→ **TO DO**: Start at the line with "near-interfacial V_O in" in the records below, stop at the line with "gaseous AlMe2(hfac)⁺, doublet, cation", and return every line in that span exactly, the two end lines included.

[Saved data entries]
Simulation summary

Ru(EtCp)2 adsorbed on Ge(100)-(2×1), with one H on each dimer atom, adsorbed without dissociation, 0.78/nm² by HSE06-D3//r2SCAN+rVV10 (remark: not checked against measurements) => adsorption energy E_ads (negative = exothermic) -0.83 eV
near-interfacial V_O in an amorphous Al2O3/SiO2 bilayer, both layers amorphous, d = 2.1 Å from interface 2 into a-Al2O3, local coordination 3 × Al by hybrid DFT (HSE06) (remark: one site in one model; this method missed its lab check) => A_iso(27Al) of the atom with the highest spin population, q = -1 171.6 MHz
fcc iridium (001) junction containing 15.2 oxygen atoms per square nanometre at the interface, bottom layer named first, in-plane close-packed directions parallel by RPBE (remark: the same calculation in r2SCAN missed its lab check; an idealized interface; the parted faces rebuild; a lower structure may exist) => smallest work of separation among the possible fracture planes 0.72 J/m²
α-quartz SiO2 in P3221, F on O's site next to P on Si's site, charge 0, atom: O with 1 P at 1.60 Å and 1 Si at 1.61 Å, 1.5 Å from the defect by HSE06 ΔSCF on r2SCAN geometries (remark: such values missed their lab check) => O 1s core-level shift relative to the perfect crystal -0.12 eV
S at the Σ7 (321)[-111] symmetric tilt grain boundary in fcc Cu, one solute atom per 0.96 nm² by DFT (r2SCAN) (remark: only its sign was checked against measurements) => Rice-Wang change in cleavage work per impurity atom (negative when embrittling), impurity left in place on cleavage -1.46 eV, change in the Griffith work of interfacial separation due to the solute (solute left at the site where cleavage finds it) -0.24 J/m²
the aqueous conversion of [ZrF(OH)(H2O)6]²⁺ (dodecahedral, singlet) to [ZrF(OH)(H2O)4]²⁺ (octahedral, singlet), balanced by liquid water by LC-ωPBE-D3(BJ)/SMD//B3LYP-D4 with no outer waters (remark: not checked against measurements) => standard Gibbs free energy change at 25 °C -7.2 kJ mol⁻¹
gaseous AlMe2(hfac)⁺, doublet, cation of: (hexafluoroacetylacetonato)dimethylaluminium by ωB97X-D3(BJ) => zero-point energy EZP 3.785 eV
amorphous In2O3 (a-In2O3), In atom (bonded to 5 O; to 6 O without the defect; 3.03 Å from the defect) at interstitial H (charge -1; as H on metal; nearest metals In at 1.9 Å, In at 2.0 Å, In at 2.9 Å, In at 3.0 Å and In at 3.2 Å) by LAK on r2SCAN geometries (remark: such values missed their lab check, which had only other elements; a learned potential made the glass; usually not the lowest form at this charge; the sign means little, as η is near 1) => indium-115 quadrupolar coupling C_Q -101 MHz
anatase TiO2(101), initially without adsorbates, modified by swapping 5.2 O per square nanometre for 2 F apiece, reaction O(surface) + F2(g) → 2 F(surface) + 1/2 O2(g), surface unit cell of 1.16 nm² by rev-vdW-DF2//r2SCAN+rVV10 (remark: not checked against measurements) => cumulative average reaction energy up to this coverage, starting from zero -4.30 eV
removal of one hydrogen atom from an isolated CHBrI molecule to leave CBrI by r2SCAN-D4//ωB97X-D3(BJ) (remark: not checked against measurements) => bond dissociation energy at 0 K 3.85 eV
slab model of the orthorhombic Pca21 ZrO2 (001) surface (free-standing, 3 cation layers), polar axis ∥ c, H2O adsorbed on both sides (2 per side per 27 Å² cell), the positive side losing 1 H⁺ per cell to the negative side by PBEsol on r2SCAN+rVV10 geometries (remark: not checked against measurements; sensitive to the arrangement of H) => ΔE_vac (P+ surface minus P− surface) 0.30 eV
AlN(10-10), with one OH on each top Al and one H on each top N, after replacing 4.3 OH per nm² by Cl, reaction OH(surface) + 1/2 Cl2(g) → Cl(surface) + 1/2 O2(g) + 1/2 H2(g), surface unit cell of 0.93 nm² by r2SCAN+rVV10 (remark: not checked against measurements; the starting surface has a lower form) => cumulative average reaction energy up to this coverage, starting from zero 1.42 eV
GaMe3 adsorbed on fluorinated wurtzite ZnO(10-10), with 11.9 F per nm², adsorbed without dissociation, 0.75/nm² by r2SCAN+rVV10 (remark: not checked against measurements; partly dissociated, with a bond stretched by over 18%; the surface is metastable, as it has a lower form; at best metastable, as a reacted form is lower in r2SCAN+rVV10; a bond of the surface opens) => adsorption energy E_ads (negative = exothermic) -1.07 eV
otherwise H-passivated 4H-SiC(0001) surface with bilayer-high steps, reaction N2(g) → N2* (addition to dangling bonds; one N atom bonds to each site) at two neighbouring atoms of a step's edge (bare C and bare C), surface cell area 2.62 nm² by HSE06-D3(BJ)//r2SCAN+rVV10 (remark: r2SCAN+rVV10 missed its lab check on barriers; a spin crossing wasn't calculated; its electronic state is in doubt) => forward reaction barrier from the adsorbed state 1.09 eV, ΔETS with reactants at infinite separation as reference 0.93 eV, backward barrier from an intermediate 0.75 eV, overall energy barrier (largest rise from any state to a later one) 1.09 eV
cubic rhodium aluminide in Pm-3m, No. 221, unsupported 1.05-nm-thick nanosheet with (110) faces, made, 5 monolayers, 300 K, transport along [001] by PBEsol on rescaled r2SCAN geometries (remark: not checked against measurements) => Sharvin conductance per width GSh/W at a Fermi-level offset of -0.2 eV 9.59 G₀/nm, Sharvin conductance per width GSh/W at a Fermi-level offset of -0.1 eV 9.25 G₀/nm, Sharvin conductance per width GSh/W at a Fermi-level offset of +0.1 eV 9.17 G₀/nm, Sharvin conductance per width GSh/W at a Fermi-level offset of +0.2 eV 9.24 G₀/nm
(111)-oriented silicon in which every top surface atom carries one H atom, etch step (*Si)SiH2Cl + HF(g) + H2O(g) → *SiH + H2O(g) + SiH2ClF(g) (HF breaking the last Si-Si back bond, with H2O as the proton's relay), 1.15 nm² supercell by transition-state theory on r2SCAN+rVV10 (remark: this method missed its lab check on barriers) => log base 10 of the per-second reaction rate constant of the adsorbed species at 25 °C -7.6, log base 10 of the per-second reaction rate constant of the adsorbed species at 250 °C 0.0, log base 10 of the per-second reaction rate constant of the adsorbed species at 600 °C 3.9
a-InGaZnO4 (low density, 5.24 g/cc), Ga atom (bonded to 4 O; 3.25 Å from the defect) at an O vacancy (charge 0; the missing O was bonded to 2 Ga and 1 Zn; nearest metals Ga at 1.6 Å, Ga at 1.7 Å, Zn at 2.6 Å, Ga at 3.3 Å and Zn at 3.5 Å) by LAK on r2SCAN geometries (remark: such values missed their lab check; a learned potential made the glass) => ⁷¹Ga C_Q 12.6 MHz
CHNH2* decomposition to NH2* and CH* over the Si-terminated (210) facet of HfSi (lattice parameters ordered b < c < a) by r2SCAN+rVV10//rev-vdW-DF2 (remark: not checked against measurements) => surface reaction energy ΔE, each adsorbate in its own cell -0.32 eV
excess Ru atom in non-crystalline Al2SiO5, 0 charge state, average over supercells by DD-PBE0 on r2SCAN geometries (remark: not checked against measurements; a learned potential made the glass; an electronic state is unsure) => ΔE‡ for 10 Å migration from the lowest-energy site 3.00 eV
gaseous Si(iPr)F2, name: difluoro(isopropyl)silicon by ωB97M-V//ωB97X-D3(BJ) => RMS radius of the excess-electron orbital in the relaxed anion 1.9 Å
unsupported 8-cation-layer HfO2 (112) slab cleaved from the tetragonal P42/nmc phase, Miller indices referred to a 3.6 × 3.6 × 5.2 Å cell, 1 HF adsorbed per 36 Å² surface cell on each side by PBEsol on r2SCAN+rVV10 geometries (remark: not checked against measurements) => E_rel of the parent crystal (reference: bulk monoclinic P21/c) 134.8 meV per cation
Mo adatom on Nb(100) by r2SCAN+rVV10 => closest Nb separation at the diffusion saddle point (lowest-barrier hop) 2.41 Å, transition-state height above the clean surface's topmost atom, for the lowest-barrier hop 1.16 Å, Bader charge in the transition state (TS) of the easiest hop -0.72 e, size of the adatom's Hirshfeld spin moment at the activated state of the easiest hop 0.00 μ_B
indium zinc oxide (amorphous, 1 In per 1 Zn), O atom (bonded to 1 In and 3 Zn; 3.55 Å from the defect) at interstitial H (charge -1; as a hydroxyl; nearest metals Zn at 2.4 Å, Zn at 2.4 Å, Zn at 2.5 Å, In at 2.7 Å and In at 3.0 Å) by DFT (r2SCAN) (remark: such values missed their lab check; a learned potential made the glass; it may ionize in a larger cell; metals trap two of the electrons, and in HSE06 such forms are almost never as stable as charge +1) => ¹⁷O QCC (C_Q) -1.70 MHz, EFG asymmetry parameter η 0.89
the reaction CH3NC(CH3)NC* → CH2NC(CH3)NC* + H* on Ni(111) by r2SCAN+rVV10//rev-vdW-DF2 (remark: not checked against measurements) => surface reaction energy ΔE, each adsorbate in its own cell 0.16 eV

→ **REPLY TO THE TASK**:
near-interfacial V_O in an amorphous Al2O3/SiO2 bilayer, both layers amorphous, d = 2.1 Å from interface 2 into a-Al2O3, local coordination 3 × Al by hybrid DFT (HSE06) (remark: one site in one model; this method missed its lab check) => A_iso(27Al) of the atom with the highest spin population, q = -1 171.6 MHz
fcc iridium (001) junction containing 15.2 oxygen atoms per square nanometre at the interface, bottom layer named first, in-plane close-packed directions parallel by RPBE (remark: the same calculation in r2SCAN missed its lab check; an idealized interface; the parted faces rebuild; a lower structure may exist) => smallest work of separation among the possible fracture planes 0.72 J/m²
α-quartz SiO2 in P3221, F on O's site next to P on Si's site, charge 0, atom: O with 1 P at 1.60 Å and 1 Si at 1.61 Å, 1.5 Å from the defect by HSE06 ΔSCF on r2SCAN geometries (remark: such values missed their lab check) => O 1s core-level shift relative to the perfect crystal -0.12 eV
S at the Σ7 (321)[-111] symmetric tilt grain boundary in fcc Cu, one solute atom per 0.96 nm² by DFT (r2SCAN) (remark: only its sign was checked against measurements) => Rice-Wang change in cleavage work per impurity atom (negative when embrittling), impurity left in place on cleavage -1.46 eV, change in the Griffith work of interfacial separation due to the solute (solute left at the site where cleavage finds it) -0.24 J/m²
the aqueous conversion of [ZrF(OH)(H2O)6]²⁺ (dodecahedral, singlet) to [ZrF(OH)(H2O)4]²⁺ (octahedral, singlet), balanced by liquid water by LC-ωPBE-D3(BJ)/SMD//B3LYP-D4 with no outer waters (remark: not checked against measurements) => standard Gibbs free energy change at 25 °C -7.2 kJ mol⁻¹
gaseous AlMe2(hfac)⁺, doublet, cation of: (hexafluoroacetylacetonato)dimethylaluminium by ωB97X-D3(BJ) => zero-point energy EZP 3.785 eV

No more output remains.